**Assignment:**
Give again every line from the one with "[ML-r2SCAN meta-GGA] monoclinic" through the last line of the data, exactly, and leave out the lines before it.

▽

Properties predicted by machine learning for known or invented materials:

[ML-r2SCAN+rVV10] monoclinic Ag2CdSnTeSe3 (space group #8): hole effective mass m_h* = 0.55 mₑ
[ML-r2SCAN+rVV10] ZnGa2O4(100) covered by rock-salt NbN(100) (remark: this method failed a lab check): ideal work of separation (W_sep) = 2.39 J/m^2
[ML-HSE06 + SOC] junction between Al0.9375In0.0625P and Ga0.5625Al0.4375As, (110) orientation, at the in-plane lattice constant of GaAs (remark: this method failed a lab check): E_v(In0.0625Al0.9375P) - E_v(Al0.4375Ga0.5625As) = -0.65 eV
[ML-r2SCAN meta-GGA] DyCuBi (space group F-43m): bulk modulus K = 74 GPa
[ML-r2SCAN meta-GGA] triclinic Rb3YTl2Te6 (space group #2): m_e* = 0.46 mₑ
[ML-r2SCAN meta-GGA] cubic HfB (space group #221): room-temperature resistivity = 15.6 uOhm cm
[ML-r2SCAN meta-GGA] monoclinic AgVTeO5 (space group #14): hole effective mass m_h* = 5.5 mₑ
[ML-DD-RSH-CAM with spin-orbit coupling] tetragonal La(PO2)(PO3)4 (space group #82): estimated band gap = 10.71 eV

△

**Response for this exercise:**
[ML-r2SCAN meta-GGA] monoclinic AgVTeO5 (space group #14): hole effective mass m_h* = 5.5 mₑ
[ML-DD-RSH-CAM with spin-orbit coupling] tetragonal La(PO2)(PO3)4 (space group #82): estimated band gap = 10.71 eV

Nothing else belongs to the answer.